• What needs to be done: Set down a word-for-word copy of the data below, limited to the lines from the first through the line with "r²SCAN on r²SCAN+rVV10".

Stored data:
*** Begin section ***

Computed values

PBEsol on r²SCAN+rVV10 geometries run on t-Hf₀.₅Zr₀.₅O₂ (101) slab in vacuum (P42/nmc, 5 cation layers), indexed on a 3.6 × 3.6 × 5.2 Å cell, Hf and Zr in alternate planes, with 1 HCl taken up on each face per 45 Å² cell (remark: not checked against measurements; sensitive to the arrangement of H) finished: absolute value of the vacuum-level discontinuity across the film = 0.02 eV
r²SCAN+rVV10 run on t-ZrO₂ (112) slab in vacuum (P42/nmc, 8 cation layers), indexed on a 3.6 × 3.6 × 5.2 Å cell, with 3 × (O replaced by NH) on each face per 37 Å² cell (remark: not checked against measurements; sensitive to the arrangement of H) finished: absolute value of the vacuum-level discontinuity across the film = 0.00 eV, ΔIP vs. bare film (bulk VBM reference, mean of both surfaces) = -0.69 eV
r²SCAN on r²SCAN+rVV10 geometries run on M-phase (P21/c) HfO₂ (010) film with 6 layers of metal ions and vacuum on both sides, with 4 H2O taken up on each face per 26 Å² cell (remark: not checked against measurements; some molecules are loosely bound and turn easily; sensitive to the arrangement of H) finished: absolute value of the vacuum-level discontinuity across the film = 0.00 eV
r²SCAN+rVV10 run on free-standing slab model of the anatase (I41/amd) TiO₂ (101) surface containing 4 cation layers, 2×1 cell, with 4 H2O taken up on each face per 39 Å² cell (remark: not checked against measurements; some molecules are loosely bound and turn easily; sensitive to the arrangement of H) finished: absolute value of the vacuum-level discontinuity across the film = 0.01 eV, ΔIP vs. bare film (bulk VBM reference, mean of both surfaces) = -0.13 eV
Simulation summary

r²SCAN shifted to the HSE06 gap run on Cr4Se3S3 in R3 finished: calculated absorption edge offset above Eg = 0.00 eV, optical absorption edge at 10 μm⁻¹ (direct transitions only) = 1.47 eV, direct-transition absorption coefficient α(589 nm) = 22 per μm, maximum theoretical PV efficiency for a 0.5-micrometer-thick absorber (direct absorption only) = 32.7 %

*** End section ***

• Task solution:
Computed values

PBEsol on r²SCAN+rVV10 geometries run on t-Hf₀.₅Zr₀.₅O₂ (101) slab in vacuum (P42/nmc, 5 cation layers), indexed on a 3.6 × 3.6 × 5.2 Å cell, Hf and Zr in alternate planes, with 1 HCl taken up on each face per 45 Å² cell (remark: not checked against measurements; sensitive to the arrangement of H) finished: absolute value of the vacuum-level discontinuity across the film = 0.02 eV
r²SCAN+rVV10 run on t-ZrO₂ (112) slab in vacuum (P42/nmc, 8 cation layers), indexed on a 3.6 × 3.6 × 5.2 Å cell, with 3 × (O replaced by NH) on each face per 37 Å² cell (remark: not checked against measurements; sensitive to the arrangement of H) finished: absolute value of the vacuum-level discontinuity across the film = 0.00 eV, ΔIP vs. bare film (bulk VBM reference, mean of both surfaces) = -0.69 eV
r²SCAN on r²SCAN+rVV10 geometries run on M-phase (P21/c) HfO₂ (010) film with 6 layers of metal ions and vacuum on both sides, with 4 H2O taken up on each face per 26 Å² cell (remark: not checked against measurements; some molecules are loosely bound and turn easily; sensitive to the arrangement of H) finished: absolute value of the vacuum-level discontinuity across the film = 0.00 eV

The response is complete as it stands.